▶ Task requirements
Look for the string "starts" in the data below, and copy each line that holds it.

******

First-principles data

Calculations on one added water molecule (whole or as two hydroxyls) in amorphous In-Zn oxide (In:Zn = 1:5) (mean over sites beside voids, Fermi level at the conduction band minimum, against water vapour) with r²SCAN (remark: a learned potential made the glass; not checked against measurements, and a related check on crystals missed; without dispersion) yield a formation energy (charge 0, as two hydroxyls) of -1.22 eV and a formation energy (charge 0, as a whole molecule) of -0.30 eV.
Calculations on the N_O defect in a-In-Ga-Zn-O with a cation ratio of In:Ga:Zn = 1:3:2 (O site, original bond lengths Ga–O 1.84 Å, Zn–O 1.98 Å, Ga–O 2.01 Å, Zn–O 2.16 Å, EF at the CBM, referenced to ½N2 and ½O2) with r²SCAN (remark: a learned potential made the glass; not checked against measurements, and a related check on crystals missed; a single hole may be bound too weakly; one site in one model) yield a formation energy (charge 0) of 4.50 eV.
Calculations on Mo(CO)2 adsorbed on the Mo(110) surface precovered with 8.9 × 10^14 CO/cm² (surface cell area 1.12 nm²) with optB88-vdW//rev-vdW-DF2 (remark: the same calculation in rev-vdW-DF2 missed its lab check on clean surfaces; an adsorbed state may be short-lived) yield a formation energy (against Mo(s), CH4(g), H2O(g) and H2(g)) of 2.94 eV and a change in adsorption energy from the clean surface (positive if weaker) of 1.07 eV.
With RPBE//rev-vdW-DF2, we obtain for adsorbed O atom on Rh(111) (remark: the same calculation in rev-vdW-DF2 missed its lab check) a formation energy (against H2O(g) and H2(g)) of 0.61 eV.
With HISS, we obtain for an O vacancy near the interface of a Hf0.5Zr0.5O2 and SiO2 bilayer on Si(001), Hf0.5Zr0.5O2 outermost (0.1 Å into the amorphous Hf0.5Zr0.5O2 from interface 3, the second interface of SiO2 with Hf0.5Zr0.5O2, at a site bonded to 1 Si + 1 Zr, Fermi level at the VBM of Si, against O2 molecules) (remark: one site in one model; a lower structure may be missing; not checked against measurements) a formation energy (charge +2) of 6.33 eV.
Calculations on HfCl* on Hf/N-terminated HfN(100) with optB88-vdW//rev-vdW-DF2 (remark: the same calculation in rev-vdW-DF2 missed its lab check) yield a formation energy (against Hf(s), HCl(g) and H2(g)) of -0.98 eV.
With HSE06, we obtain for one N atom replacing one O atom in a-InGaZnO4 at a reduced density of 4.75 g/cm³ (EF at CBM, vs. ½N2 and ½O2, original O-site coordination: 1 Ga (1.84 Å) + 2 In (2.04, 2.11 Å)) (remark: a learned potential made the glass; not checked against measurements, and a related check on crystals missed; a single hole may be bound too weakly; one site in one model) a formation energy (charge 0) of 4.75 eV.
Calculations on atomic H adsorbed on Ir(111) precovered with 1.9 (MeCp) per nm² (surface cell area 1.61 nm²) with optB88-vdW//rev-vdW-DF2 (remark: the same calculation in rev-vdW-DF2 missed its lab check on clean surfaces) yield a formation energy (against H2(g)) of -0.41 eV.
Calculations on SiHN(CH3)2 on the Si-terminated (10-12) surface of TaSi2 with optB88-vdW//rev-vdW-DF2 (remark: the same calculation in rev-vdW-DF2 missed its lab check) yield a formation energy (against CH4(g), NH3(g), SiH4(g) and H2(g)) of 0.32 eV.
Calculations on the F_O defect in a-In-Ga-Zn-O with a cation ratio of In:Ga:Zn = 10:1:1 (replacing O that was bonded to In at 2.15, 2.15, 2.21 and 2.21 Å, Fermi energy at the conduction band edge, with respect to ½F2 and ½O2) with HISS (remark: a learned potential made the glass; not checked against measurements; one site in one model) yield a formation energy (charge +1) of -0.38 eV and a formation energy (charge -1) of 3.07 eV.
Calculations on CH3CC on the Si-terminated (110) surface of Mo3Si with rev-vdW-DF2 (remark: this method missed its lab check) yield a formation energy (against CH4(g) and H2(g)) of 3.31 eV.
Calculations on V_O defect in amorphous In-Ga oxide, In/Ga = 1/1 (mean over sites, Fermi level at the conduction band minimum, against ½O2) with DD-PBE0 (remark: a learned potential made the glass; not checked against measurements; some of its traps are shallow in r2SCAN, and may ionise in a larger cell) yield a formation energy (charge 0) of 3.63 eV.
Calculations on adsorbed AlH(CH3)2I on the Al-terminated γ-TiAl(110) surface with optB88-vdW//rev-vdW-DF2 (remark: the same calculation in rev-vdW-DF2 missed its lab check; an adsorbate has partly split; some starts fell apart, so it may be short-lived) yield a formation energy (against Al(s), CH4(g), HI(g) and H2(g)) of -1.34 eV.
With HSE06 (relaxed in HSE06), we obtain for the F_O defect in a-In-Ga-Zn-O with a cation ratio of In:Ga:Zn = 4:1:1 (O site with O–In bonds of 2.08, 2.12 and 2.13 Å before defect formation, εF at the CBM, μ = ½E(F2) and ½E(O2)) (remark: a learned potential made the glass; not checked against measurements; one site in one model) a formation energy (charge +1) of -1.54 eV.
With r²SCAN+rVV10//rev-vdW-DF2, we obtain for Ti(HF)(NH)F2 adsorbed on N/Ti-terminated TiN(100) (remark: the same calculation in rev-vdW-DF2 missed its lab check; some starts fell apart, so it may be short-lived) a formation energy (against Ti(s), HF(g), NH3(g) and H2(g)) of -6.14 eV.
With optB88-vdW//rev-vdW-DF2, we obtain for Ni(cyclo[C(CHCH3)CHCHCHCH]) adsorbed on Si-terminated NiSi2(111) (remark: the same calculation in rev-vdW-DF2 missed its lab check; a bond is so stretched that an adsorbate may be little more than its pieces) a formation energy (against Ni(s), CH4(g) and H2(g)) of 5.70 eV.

******

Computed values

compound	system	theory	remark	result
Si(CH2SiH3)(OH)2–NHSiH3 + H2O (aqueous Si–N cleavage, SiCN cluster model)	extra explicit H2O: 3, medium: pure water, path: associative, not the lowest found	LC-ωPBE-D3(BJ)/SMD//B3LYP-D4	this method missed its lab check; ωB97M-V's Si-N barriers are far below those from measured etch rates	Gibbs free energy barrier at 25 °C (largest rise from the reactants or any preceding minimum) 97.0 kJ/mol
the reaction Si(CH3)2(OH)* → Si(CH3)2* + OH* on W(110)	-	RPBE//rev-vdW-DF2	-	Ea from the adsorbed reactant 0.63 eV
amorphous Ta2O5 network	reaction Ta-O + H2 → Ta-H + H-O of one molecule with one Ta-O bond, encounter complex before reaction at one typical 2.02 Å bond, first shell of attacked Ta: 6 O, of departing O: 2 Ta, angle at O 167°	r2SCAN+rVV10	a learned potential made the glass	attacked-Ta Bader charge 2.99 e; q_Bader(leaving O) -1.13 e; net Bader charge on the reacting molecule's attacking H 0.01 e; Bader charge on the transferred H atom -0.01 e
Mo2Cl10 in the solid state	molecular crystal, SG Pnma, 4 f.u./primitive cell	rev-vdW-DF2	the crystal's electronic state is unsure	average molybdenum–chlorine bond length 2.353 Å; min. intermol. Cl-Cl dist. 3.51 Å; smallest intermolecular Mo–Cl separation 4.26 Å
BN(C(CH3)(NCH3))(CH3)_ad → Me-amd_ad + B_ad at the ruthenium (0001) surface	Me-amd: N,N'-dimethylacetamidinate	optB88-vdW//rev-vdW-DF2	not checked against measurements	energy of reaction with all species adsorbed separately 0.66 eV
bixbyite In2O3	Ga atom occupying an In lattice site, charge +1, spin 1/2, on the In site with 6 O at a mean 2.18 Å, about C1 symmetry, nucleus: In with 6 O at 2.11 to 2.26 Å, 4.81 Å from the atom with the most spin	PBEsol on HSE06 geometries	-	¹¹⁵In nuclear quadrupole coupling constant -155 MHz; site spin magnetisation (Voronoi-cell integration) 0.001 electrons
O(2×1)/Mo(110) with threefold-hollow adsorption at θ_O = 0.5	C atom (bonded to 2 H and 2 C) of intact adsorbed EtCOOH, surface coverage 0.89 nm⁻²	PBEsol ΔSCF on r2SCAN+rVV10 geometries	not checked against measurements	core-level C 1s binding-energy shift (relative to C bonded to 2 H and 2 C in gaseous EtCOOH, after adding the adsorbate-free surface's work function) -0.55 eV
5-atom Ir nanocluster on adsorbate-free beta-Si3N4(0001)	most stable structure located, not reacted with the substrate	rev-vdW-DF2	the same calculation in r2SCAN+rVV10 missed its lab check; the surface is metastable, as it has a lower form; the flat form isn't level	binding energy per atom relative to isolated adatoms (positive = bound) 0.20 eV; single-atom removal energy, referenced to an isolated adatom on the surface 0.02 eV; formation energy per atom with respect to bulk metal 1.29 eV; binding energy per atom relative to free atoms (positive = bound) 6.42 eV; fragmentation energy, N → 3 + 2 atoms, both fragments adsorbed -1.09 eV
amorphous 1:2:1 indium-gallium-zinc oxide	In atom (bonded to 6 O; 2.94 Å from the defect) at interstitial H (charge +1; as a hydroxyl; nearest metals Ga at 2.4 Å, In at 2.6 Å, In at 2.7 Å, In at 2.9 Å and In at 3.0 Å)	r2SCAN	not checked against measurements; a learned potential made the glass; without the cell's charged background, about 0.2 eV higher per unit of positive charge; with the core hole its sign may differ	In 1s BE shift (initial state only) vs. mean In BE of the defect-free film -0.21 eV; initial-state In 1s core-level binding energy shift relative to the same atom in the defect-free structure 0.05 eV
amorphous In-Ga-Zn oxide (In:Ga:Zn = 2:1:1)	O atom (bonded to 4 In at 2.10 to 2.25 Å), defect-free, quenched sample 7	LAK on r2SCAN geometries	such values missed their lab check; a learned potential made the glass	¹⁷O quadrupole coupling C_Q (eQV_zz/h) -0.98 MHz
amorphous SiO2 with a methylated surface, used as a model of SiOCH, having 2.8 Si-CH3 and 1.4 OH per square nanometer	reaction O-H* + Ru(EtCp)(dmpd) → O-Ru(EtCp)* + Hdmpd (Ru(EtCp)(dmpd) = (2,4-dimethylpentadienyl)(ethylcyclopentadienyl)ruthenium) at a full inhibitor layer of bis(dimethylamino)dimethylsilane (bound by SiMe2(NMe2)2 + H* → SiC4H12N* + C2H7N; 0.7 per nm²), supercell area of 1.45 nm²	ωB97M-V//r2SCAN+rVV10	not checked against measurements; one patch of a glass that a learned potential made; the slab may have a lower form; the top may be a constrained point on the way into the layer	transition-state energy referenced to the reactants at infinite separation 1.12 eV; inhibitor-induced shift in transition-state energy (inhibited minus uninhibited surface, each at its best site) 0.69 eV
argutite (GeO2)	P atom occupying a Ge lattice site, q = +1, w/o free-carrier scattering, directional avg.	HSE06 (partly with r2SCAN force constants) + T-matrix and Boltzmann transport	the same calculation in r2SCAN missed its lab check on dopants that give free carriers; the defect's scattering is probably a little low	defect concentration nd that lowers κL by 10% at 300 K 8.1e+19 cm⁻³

******

▶ Answer section
Calculations on adsorbed AlH(CH3)2I on the Al-terminated γ-TiAl(110) surface with optB88-vdW//rev-vdW-DF2 (remark: the same calculation in rev-vdW-DF2 missed its lab check; an adsorbate has partly split; some starts fell apart, so it may be short-lived) yield a formation energy (against Al(s), CH4(g), HI(g) and H2(g)) of -1.34 eV.
With r²SCAN+rVV10//rev-vdW-DF2, we obtain for Ti(HF)(NH)F2 adsorbed on N/Ti-terminated TiN(100) (remark: the same calculation in rev-vdW-DF2 missed its lab check; some starts fell apart, so it may be short-lived) a formation energy (against Ti(s), HF(g), NH3(g) and H2(g)) of -6.14 eV.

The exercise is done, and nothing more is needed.